Emit an exact copy of the lines running from the start of the records to the line containing "At the DD-r2SCAN", both included.

>>>>>

At the DFT (r2SCAN) level, an oxygen vacancy in a TiN(001)/a-Ta₂O₅/TiN(001) electrode stack (N = 8.6×10¹³ cm⁻², 2.1 Å from the electrode's outermost plane at interface 1, site with 2 Ta and 1 Ti bonds) (remark: one site in one model; the oxide holds a little charge at the Fermi level; only its sign was checked against measurements) shows an electron barrier shift (positive for an increase in effective work function) of -0.16 eV.
According to r2SCAN + Boltzmann transport with a constant mean free path, orthorhombic BaAu₂In₂ in Pnma, orthorhombic (r²SCAN meta-GGA geometry, axes labelled c, a, b from longest to shortest) (remark: this method missed its lab check; so anisotropic that a polycrystal's value can lie far from the mean) has an ordinary low-field Hall coefficient R_H for B ∥ a at 295 K (negative for electrons) of 0.608 ×10⁻¹⁰ m³/C, an ordinary low-field Hall coefficient R_H for B ∥ b at 295 K (negative for electrons) of 7.70 ×10⁻¹⁰ m³/C, a R_H (ordinary, B → 0, B ∥ c, T = 295 K, negative if electron-like) of 1.73 ×10⁻¹⁰ m³/C and a 295 K ordinary Hall coeff. (low field, avg. over directions, − for electrons, + for holes) of 3.34 ×10⁻¹⁰ m³/C.
At the hybrid DFT (HSE06) level, two H at a single O vacancy site in amorphous In Ga Zn oxide with In, Ga and Zn in the atomic ratio 2:1:3 (E_F = E_C, with ½O₂ and ½H₂ as reference states) (remark: a learned potential made the glass; not checked against measurements) shows a site-to-site variation (standard deviation) of ΔH_f for the defect with charge +2 of 0.55 eV and a site-to-site variation (standard deviation) of ΔH_f for the defect with charge 0 of 0.49 eV.
At the DD-r2SCAN + one-dimensional multiphonon theory with HSE06 coupling level, the Hᵢ-Sn_Ga associate in monoclinic indium gallium zinc oxide (InGaZnO₄) in P2/m, monoclinic (cation-ordered structure, total magnetic moment 1 μB for q = +1 and 0 μB for q = 0, metastable configuration at q = +1) (remark: one charge is never the lowest (negative U); the pair isn't bound at some charges; one vibration describes it poorly; other routes probably dominate; such values missed their lab check badly, and real capture can be far faster) shows a direct MPE hole capture cross section at 300 K (initial charge 0) of 6.3e-18 cm².
According to optB88-vdW//rev-vdW-DF2, BN* dissociation to B* and N* on the Co/Si-terminated CoSi(100) surface (remark: the same calculation in rev-vdW-DF2 missed its lab check; the saddle has no imaginary mode on a rigid slab) has an activation barrier relative to the adsorbed reactant of 1.79 eV.
According to r2SCAN on r2SCAN+rVV10 geometries, an N atom (in C4H13HfN2O; bonded to 2 C and Hf; one of 2 alike) of the adsorbed product of the step O-Hf(C5H5)(NMe2)2* + H2O → O-Hf(NMe2)2(OH)* + CpH (earlier: HfCp(NMe2)3 binds at O-H and loses NMe2 as HNMe2) on SiO₂(101) (α-cristobalite, single SiOH: 4.9 nm⁻²) (surface coverage 0.61 nm⁻²) (remark: the product may have lower forms) has a ground-state Bader charge of N of -1.28 e, a final-state Bader charge of N, including the core-hole charge of -1.19 e and a screening electrons gained by the adsorbate with the core hole (Bader count, which overstates charge transfer) of 0.13.
According to LAK on r2SCAN geometries, an O atom (bonded to 2 Ga and 1 Zn; 3.92 Å from the defect) at interstitial H (charge +1; as a hydroxyl; nearest metals Zn at 2.4 Å, Ga at 2.4 Å, Ga at 2.5 Å, Ga at 2.5 Å and Zn at 2.6 Å) in amorphous In-Ga-Zn oxide (In:Ga:Zn = 1:3:6) (remark: such values missed their lab check; a learned potential made the glass; includes a lasting rearrangement of the glass) has a nuclear quadrupole coupling constant C_Q of ¹⁷O of 4.70 MHz.
According to CCSD(T)//ωB97X-D3(BJ), the homogeneous gas reaction in which PtCl₂(CO) oxidatively adds CH₄ to afford PtH(CH₃)Cl₂(CO) (remark: the same calculation in ωB97M-V missed its lab check on activation energies; its basis overbinds saddles with such heavy atoms, so the barrier is probably too low) has an enthalpy of activation at 298 K (singlet pathway, from separated reactants) of 36.9 kJ/mol.
At the HSE06 on r2SCAN geometries level, an In atom (bonded to 5 O; to 6 O without the defect; 2.22 Å from the defect) at an O vacancy (charge 0; the missing O was bonded to 1 In and 2 Ga; nearest metals Ga at 1.6 Å, Ga at 1.7 Å, In at 2.2 Å, In at 3.3 Å and Ga at 3.5 Å) in amorphous In-Ga-O with In:Ga = 1:2 (remark: such values missed their lab check, which had only other elements; a learned potential made the glass) shows a C_Q(¹¹⁵In) of 309 MHz.
According to PBE0-D3(BJ)//ωB97X-D3(BJ), the reactant complex of the gas-phase ligand exchange CuCl + SiH2Cl2 → CuH + SiHCl3 (singlet) (remark: not checked against measurements) has a H(298 K) − ΣH(free reactants, 298 K) of -87.7 kJ/mol.
At the harmonic transition-state theory on RPBE//rev-vdW-DF2 level, the reaction Ni(CH2CHCH2)(Cp)* → Ni(cyclo[CCHCHCHCH])(CH2CHCH2)* + H* on Al/Ni-terminated NiAl(110) precovered with 12.8 Al per nm² (lateral cell area: 0.94 nm²) (remark: the surface itself rearranges; an adsorbed state may be short-lived) shows a log10 k_b (s⁻¹ per site, unit coverages) at 300 °C of -1.4.
According to r2SCAN + Landauer transport, S at the Σ11 (332)[1-10] symmetric tilt grain boundary in fcc Cu (at interstitial sites, 3.34 atoms nm⁻² of solute) (remark: this method missed its lab check on pure metals' clean boundaries; may not be converged) has a Δγ_GB (specific resistance change from the clean GB) of 0.28 fΩ m², an area-specific resistance of 0.462 fΩ m², a 1 − T̄ (T̄ = mean electron transmission probability) of 34.2 % and a specific Landauer conductance (per unit area) of 0.7390 ×10¹⁵ S/m².
At the r2SCAN with HSE06 band edges level, a N_O center in ferroelectric orthorhombic hafnium(IV) oxide (site 4a, local environment Hf: 3, O: 1, mean bond length at the site 2.21 Å) (remark: a further charge may be stable; a charge may not be stable; the carriers may be the host's own; this method missed its lab check) shows a maximum stable charge state of 5 e.
At the PBEsol + Boltzmann transport level, tetragonal CaCo₂Si₂ in I4/mmm, tetragonal (remark: the same calculation in r2SCAN missed its lab check) shows a phonon-limited electron mean free path at 295 K along the a axis, calculated as ρλ divided by the phonon-limited resistivity of 12.4 nm, an electron mean free path λ along c at 295 K, from the ρλ product and the phonon-limited resistivity of 13.8 nm, a current-weighted average electronic mean free path in the a direction at 295 K of 13.4 nm and a current-weighted electron mean free path along the c axis at 295 K of 14.5 nm.
According to CCSD(T)//ωB97X-D3(BJ), the gas-phase ion-pair formation e⁻ + CoCl2Br → CoClBr⁺ + Cl⁻ + e⁻ (remark: not checked against measurements; some of this molecule's thresholds have a large triples correction) has a thermochemical reaction threshold ΔE(0 K) of 8.86 eV.
At the hybrid DFT (HSE06) level, interstitial O in amorphous In-Ga-Zn oxide (In:Ga:Zn = 3:2:1) (at a site where it rests at charge 0 as a peroxide ion, with O bonded to Ga at 1.91 Å, In at 2.16 Å, and O bonded to Zn at 1.98 Å, Ga at 2.01 Å) (remark: a learned potential made the glass; not checked against measurements, and a related check on crystals missed; one site in one model) shows a (0/2-) transition level above the valence band of 1.59 eV.
According to scalar-relativistic ωB97M-V, a pair of neutral Si and In atoms in vacuum (lowest potential curve found, separated-atom asymptote set to zero) (remark: not checked against measurements) has a V(r = 1.2 Å) of 45.99 eV, a V(r = 1.3 Å) of 30.64 eV, a V(r = 1.4 Å) of 20.46 eV, a V(r = 1.5 Å) of 13.51 eV, a V(r = 1.6 Å) of 8.686 eV and a V(r = 1.8 Å) of 2.982 eV.
According to harmonic transition-state theory on RPBE//rev-vdW-DF2, Ta(NH₂)Cl₃* → Ta(NH₂)Cl₂* + Cl* on the N-terminated ε-TaN(10-11) surface (remark: no saddle was found on the path) has a log10(k_f/s⁻¹) at 200 °C of 13.0, a log10(k_f/s⁻¹) at 300 °C of 13.1, a log10(k_f/s⁻¹) at 400 °C of 13.1 and a log10 k_b (s⁻¹ per site, unit coverages) at 300 °C of 6.3.
At the PBEsol on HSE06 geometries level, a Siᵢ center in zinc-blende SiGe (an ordered alloy, charge -1, spin 1/2, about C1 symmetry, nucleus: Si with 4 Ge at 2.38 to 2.40 Å, 5.17 Å from the atom with the most spin, the lower in isotropic coupling's size of 2 such) (remark: the state is in doubt; probably depends on the cell's size; the isotropic part lacks core polarization) shows an isotropic part of the ²⁹Si hyperfine tensor of -40.7 MHz and an anisotropic ²⁹Si hyperfine constant b (A∥ = a + 2b) of -0.45 MHz.
At the HSE06-D3(BJ)//r2SCAN+rVV10 with a ωB97M-V cluster correction level, the reaction Cl(g) + H* → HCl(g) (abstraction by a radical) at a surface Si atom on H-passivated Si(001)-(2×1) (lateral cell area of 2.36 nm²) (remark: not checked against measurements; an electron probably moves on adsorption; other bonds change too; the surface has already gained unpaired spins) shows a binding energy before reaction (negative if bound) of -1.75 eV.
According to DFT (r2SCAN), an O atom (bonded to 3 Ga at 1.85 to 1.88 Å) in amorphous-phase Ga₂O₃ (undefected host, quenched structure no. 2) (remark: such values missed their lab check; a learned potential made the glass) has a nuclear quadrupole coupling constant C_Q of ¹⁷O of 5.57 MHz and an asymmetry parameter of the nuclear quadrupole interaction of 0.14.
At the ωB97M-V//ωB97X-D3(BJ) level, the gas-phase dissociative ionization e⁻ + iPrOH → CH3CH(CH2)OH⁺ (rearranged) + H + 2 e⁻ (parent molecule: isopropanol) shows a thermochemical reaction threshold ΔE(0 K) of 9.98 eV.
At the HSE06 (partly with r2SCAN force constants) + T-matrix and Boltzmann transport level, a vacancy on the P sublattice of gallium monophosphide (GaP) (defects of charge +1, ignoring scattering from mobile carriers) (remark: the same calculation in r2SCAN missed its lab check on dopants that give free carriers; the defect's scattering is probably a little low; a lower structure may have been missed; this charge state may not be the stable one; rough, as an atom is too loosely held to be harmonic) shows a n_defect for a 10% reduction in κ_L at 300 K of 5.9e+17 cm⁻³ and a n_defect for a 50% reduction in κ_L at 300 K of 1.1e+19 cm⁻³.
At the rev-vdW-DF2 level, bilayer MoSe₂ (0° twist, sliding from AbA BcB to AbA CaC) (anion sites in capitals, lowest plane first, at a biaxial strain of +4%) (remark: not checked against measurements; sensitive to the choice of valence shells) shows an interlayer cohesive energy of 22.27 meV Å⁻², a sliding energy barrier of 20.77 meV per unit cell, an activation energy per unit area for layer sliding of 2.044 meV Å⁻² and a critical shear stress for interlayer sliding of 524 MPa.
At the DFT-PBEsol level, Pt_2 on Si(111) terminated with 1 ML CH₃, counted as one CH₃ per top Si atom (most stable configuration found, no reaction with the surface) (remark: the same calculation in r2SCAN+rVV10 missed its lab check; includes a reaction with the surface; rests on an intact structure that is metastable against reacting with the surface) shows an energy gain per atom on clustering of isolated adatoms (positive if clustering is favourable) of -1.91 eV and a detachment energy of one atom to an isolated adatom of -3.81 eV.
According to RPBE ΔSCF on r2SCAN+rVV10 geometries, a C atom (in CO; bonded to O, and to Ni of the surface) of reacted Ni(CO)4 (split into C3NiO3 (on Ni and Si) and CO (on Ni)) on bare NiSi(010), in the setting Pnma, whose b is the shortest axis (coverage 0.89 per nm²) (remark: its lab check passed, but had no case like this; the thin slab distorts; the surface is metastable, as it has a lower form; other products may be lower) has a BE(C 1s) relative to the Fermi edge with single-line experimental calibration of 286.02 eV.
According to DFT (r2SCAN), Zr-doped InGaZnO₄ (R3m, 11.1% of In sites substituted, 1.4×10²¹ cm⁻³) (periodically doped crystal, Ga and Zn segregated by layer, neutral dopants, cell held at the pristine r2SCAN size and shape, no spin-orbit interaction) (remark: not checked against measurements) has a ratio of free-electron concentration to dopant concentration of 1.
According to DFT (r2SCAN), magnesium-doped Hf₀.₅Zr₀.₅O₂, monoclinic P21/c polymorph, 3.12% cation-site substitution, 1.56% of O sites vacant as compensation (no applied stress, one SQS realization with cell contents Zr₁₆Hf₁₅MgO₆₃) (remark: not checked against measurements) has an average ion-clamped dielectric constant ε_∞ of 4.63.
At the r2SCAN-D4//ωB97X-D3(BJ) level, the process BeBr(g) + e⁻ → Be⁺(g) + Br(g) + 2e⁻ (remark: not checked against measurements) shows a thermochemical reaction threshold ΔE(0 K) of 12.41 eV.
According to PBEsol on r2SCAN+rVV10 geometries, a short-circuited W(110)/Hf₀.₅Zr₀.₅O₂(001)/W(110) capacitor with a polar Pca2_1 film (8 cation planes thick, ordered alloy, bcc W strained to fit the film, abrupt single-domain model, polarization counted from cubic fluorite, with Ti in place of all the outermost cations at its top interface) (remark: not checked against measurements; such voltages were far off in lab checks, mostly with the wrong sign) has a built-in potential at zero displacement field (top minus bottom electron barrier) of 0.05 V.
According to PBE0-D3(BJ), the gas-phase reaction W(OEt)5 → WH(OEt)4 + MeCHO (remark: not checked against measurements) has a ΔrH(298 K) of 179.0 kJ/mol and a ΔS_rxn at 298 K and 1 bar of 187 J/(mol K).
According to r2SCAN+rVV10, an O atom (bonded to H and C, and to Al of the surface) of intact adsorbed acetic acid on clean Al(111) (surface coverage 0.91 nm⁻²) has an oxygen–hydrogen bond length of 0.97 Å, an oxygen–carbon bond length of 1.59 Å, a distance from adsorbate O to the bonded surface Al atom of 1.91 Å and a perpendicular height above the outermost heavy atom of the adsorbate-free substrate of 2.0 Å.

<<<<<

● **Solution to this task**
At the DFT (r2SCAN) level, an oxygen vacancy in a TiN(001)/a-Ta₂O₅/TiN(001) electrode stack (N = 8.6×10¹³ cm⁻², 2.1 Å from the electrode's outermost plane at interface 1, site with 2 Ta and 1 Ti bonds) (remark: one site in one model; the oxide holds a little charge at the Fermi level; only its sign was checked against measurements) shows an electron barrier shift (positive for an increase in effective work function) of -0.16 eV.
According to r2SCAN + Boltzmann transport with a constant mean free path, orthorhombic BaAu₂In₂ in Pnma, orthorhombic (r²SCAN meta-GGA geometry, axes labelled c, a, b from longest to shortest) (remark: this method missed its lab check; so anisotropic that a polycrystal's value can lie far from the mean) has an ordinary low-field Hall coefficient R_H for B ∥ a at 295 K (negative for electrons) of 0.608 ×10⁻¹⁰ m³/C, an ordinary low-field Hall coefficient R_H for B ∥ b at 295 K (negative for electrons) of 7.70 ×10⁻¹⁰ m³/C, a R_H (ordinary, B → 0, B ∥ c, T = 295 K, negative if electron-like) of 1.73 ×10⁻¹⁰ m³/C and a 295 K ordinary Hall coeff. (low field, avg. over directions, − for electrons, + for holes) of 3.34 ×10⁻¹⁰ m³/C.
At the hybrid DFT (HSE06) level, two H at a single O vacancy site in amorphous In Ga Zn oxide with In, Ga and Zn in the atomic ratio 2:1:3 (E_F = E_C, with ½O₂ and ½H₂ as reference states) (remark: a learned potential made the glass; not checked against measurements) shows a site-to-site variation (standard deviation) of ΔH_f for the defect with charge +2 of 0.55 eV and a site-to-site variation (standard deviation) of ΔH_f for the defect with charge 0 of 0.49 eV.
At the DD-r2SCAN + one-dimensional multiphonon theory with HSE06 coupling level, the Hᵢ-Sn_Ga associate in monoclinic indium gallium zinc oxide (InGaZnO₄) in P2/m, monoclinic (cation-ordered structure, total magnetic moment 1 μB for q = +1 and 0 μB for q = 0, metastable configuration at q = +1) (remark: one charge is never the lowest (negative U); the pair isn't bound at some charges; one vibration describes it poorly; other routes probably dominate; such values missed their lab check badly, and real capture can be far faster) shows a direct MPE hole capture cross section at 300 K (initial charge 0) of 6.3e-18 cm².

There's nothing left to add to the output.